Your assignment :: For the data below, give again exactly the lines from the one containing "one Bi atom" through the one containing "functional: RPBE//r2SCAN+rVV10", both ends included, and no others.

(Stored data entries)
splitting of chemisorbed SiHI3 into adsorbed SiHI2 and an iodine adatom on Si-terminated NiSi2(111)
functional: harmonic transition-state theory on optB88-vdW//rev-vdW-DF2
remark: the same calculation in rev-vdW-DF2 missed its lab check on barriers; the saddle is mainly another motion than the bond's breaking
log10 of the forward rate constant in s⁻¹ (200 °C): 9.7
log10 of the forward rate constant in s⁻¹ (300 °C): 10.3
log10 of the forward rate constant in s⁻¹ (400 °C): 10.7
log10 of the backward rate constant in s⁻¹ (300 °C, per site at unit coverages): 0.1
log10 of the reaction probability per collision from the gas (300 °C): -0.4

Me2NNH2 adsorbed on α-cristobalite SiO2(101) with 4.9 single silanols per nm², coverage 0.61 per nm², intact
functional: r2SCAN+rVV10
net Bader charge on the adsorbate: 0.13 e
vacuum level shift on adsorption: -0.82 eV

bare CoSi2(111), ending in a Si-Co-Si trilayer, Si atom (in SiH3; bonded to 3 H, and to Co and Si of the surface) of reacted Si2H6 (split into SiH3 (on Co) and SiH3 (on Co and Si)), coverage 0.91 per nm²
functional: PBEsol ΔSCF on r2SCAN+rVV10 geometries
remark: its lab check passed, but had no case like this; other products may be lower
core-level Si 2p3/2 binding energy (from the Fermi level, calibrated to one measured line): 99.95 eV
core-level Si 2p3/2 binding-energy shift (relative to the substrate's own line): 0.38 eV

clean (110) face of InP, reaction Zn(CH3)2(g) → ZnCH3* + CH3* (dissociative adsorption; ZnCH3 goes to the P atom and CH3 to the In atom) at two top atoms that surface each other across a trough (bare In and bare P), 1.47 nm² cell
functional: r2SCAN+rVV10
zero-point correction to the activation barrier (from the adsorbed state): 0.00 eV
zero-point correction to the transition-state energy (relative to the separated reactants): 0.01 eV
zero-point correction to the adsorption energy before reaction: 0.01 eV
zero-point correction to the reaction energy (from the separated reactants to the product): 0.04 eV

tetragonal (P42/nmc) Hf0.5Zr0.5O2:Ga,F with Ga at a cation-site fraction of 3.12% and F at an anion-site fraction of 1.56%, stress-free, one quasi-random Zr16Hf15GaO63F cell
functional: r2SCAN+rVV10
remark: not checked against measurements
shortest edge of the pseudocubic cell: 5.063 Å
middle edge of the pseudocubic cell: 5.064 Å
longest edge of the pseudocubic cell: 5.198 Å

α-Al2O3(0001), hydroxylated, 15.3 bridging OH groups/nm², reaction O-H* + O-GaEt2* → (O)2GaEt* + C2H6 (later ligand exchange; following O-H* + GaEt3 → O-GaEt2* + C2H6; the grafted Ga is bonded to one O and one OH of the surface), 1.37 nm² cell
functional: r2SCAN+rVV10
Bader charge of the reacting Ga atom at the transition state: 1.63 e
Bader charge of the reacting C atom at the transition state: -0.43 e

cyclo[CH(SiH)CHCHCHCH]* → cyclo[CH(Si)CHCHCHCH]* + H* on the Sc/Si-terminated ScSi(010) surface (axes c < a < b)
functional: r2SCAN+rVV10//rev-vdW-DF2
remark: not checked against measurements; the program warned about an electronic state
reaction energy (each species adsorbed separately): -0.17 eV

one Bi atom on free-standing monolayer 1H-WSe2 with two neighbouring Se vacancies in the upper face
functional: r2SCAN+rVV10
remark: not checked against measurements
barrier to pass through the sheet from where it lands (from above): 6.68 eV
barrier to pass through the sheet from where it lands (from below): 4.01 eV

clean Si(001)-(2×1) with rebonded SB steps, reaction H2O(g) → OH* + H* (dissociative adsorption) at two neighbouring rebonded atoms at a step's foot (bare Si and bare Si), 4.73 nm² cell
functional: RPBE//r2SCAN+rVV10
remark: r2SCAN+rVV10 missed its lab check on barriers; the steps were kept buckled, though a level form with spins is lower in some methods
activation barrier (from the adsorbed state): 0.16 eV
transition-state energy (relative to the separated reactants): -0.31 eV

rock-salt ScBi (space group Fm-3m, cubic), r2SCAN structure
functional: r2SCAN + Boltzmann transport with a constant mean free path
remark: not checked against measurements; without dispersion, so weakly bound layers or chains may lie too far apart
transverse orbital magnetoresistance Δρ/ρ (averaged over three axes, with field times mean free path at 100 T nm): 1.3 %
transverse orbital magnetoresistance Δρ/ρ (averaged over three axes, with field times mean free path at 1000 T nm): 75 %
longitudinal orbital magnetoresistance Δρ/ρ (averaged over three axes, with field times mean free path at 100 T nm): 0.096 %
longitudinal orbital magnetoresistance Δρ/ρ (averaged over three axes, with field times mean free path at 1000 T nm): 1.7 %

regular O atom near the a-HfO2/a-In3GaZn2O8 interface, 3.4 Å into the amorphous HfO2 from interface 2, total charge +1, reaction: O-H → H on another O, sought towards the channel's middle
functional: r2SCAN
remark: one path at one site in one model; the products have a lower arrangement; only H's modes are counted; not checked against measurements
zero-point correction to the forward barrier (with hydrogen): -0.141 eV
zero-point correction to the forward barrier (with deuterium): -0.100 eV
zero-point correction to the reverse barrier (with hydrogen): -0.130 eV
zero-point correction to the reverse barrier (with deuterium): -0.092 eV
zero-point correction to the reaction energy (with hydrogen): -0.011 eV
zero-point correction to the reaction energy (with deuterium): -0.008 eV

gas-phase CClI fragmenting into CCl and atomic iodine
functional: ωB97M-V//ωB97X-D3(BJ)
remark: not checked against measurements
bond dissociation energy at 0 K: 1.83 eV

C1 W1 (space group P-6m2, hexagonal), sulfur atoms randomly occupying carbon lattice sites, 11.8 per 100 lattice sites, or 24% of the C sites
functional: PBEsol
shortest distance from S to the nearest S: 2.78 Å
shortest distance from S to the nearest C: 2.81 Å
shortest distance from S to the nearest W: 2.25 Å
shortest distance from C to the nearest C: 2.82 Å
shortest distance from C to the nearest W: 2.10 Å
shortest distance from W to the nearest W: 2.70 Å

unmodified TiN (100) surface, ordered monolayer of the amine C8H19N (R-NH2 → RNH2*, R = octyl), 4.48 molecules per nm², 2 per cell
functional: BEEF-vdW on rev-vdW-DF2 geometries
remark: this kind of calculation missed its lab check; such changes were mostly too negative
change in work function on coating: -1.14 eV

InGaZnO4 with an amorphous structure, Zn atom (bonded to 4 O; 3.52 Å from the defect) at an O vacancy (charge +2; the missing O was bonded to 2 In and 2 Zn; nearest metals Zn at 2.2 Å, In at 2.4 Å, In at 2.4 Å, Ga at 3.0 Å and Zn at 3.5 Å)
functional: HSE06 on r2SCAN geometries
remark: such values missed their lab check; a learned potential made the glass; includes a lasting rearrangement of the glass
quadrupole coupling C_Q of ⁶⁷Zn: 15.1 MHz

the gas-phase dissociative ionization e⁻ + SiHFClBr → SiFClBr + H⁺ + 2 e⁻
functional: PBE0-D3(BJ)//ωB97X-D3(BJ)
remark: not checked against measurements
thermochemical threshold energy at 0 K: 17.37 eV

Answer space ::
one Bi atom on free-standing monolayer 1H-WSe2 with two neighbouring Se vacancies in the upper face
functional: r2SCAN+rVV10
remark: not checked against measurements
barrier to pass through the sheet from where it lands (from above): 6.68 eV
barrier to pass through the sheet from where it lands (from below): 4.01 eV

clean Si(001)-(2×1) with rebonded SB steps, reaction H2O(g) → OH* + H* (dissociative adsorption) at two neighbouring rebonded atoms at a step's foot (bare Si and bare Si), 4.73 nm² cell
functional: RPBE//r2SCAN+rVV10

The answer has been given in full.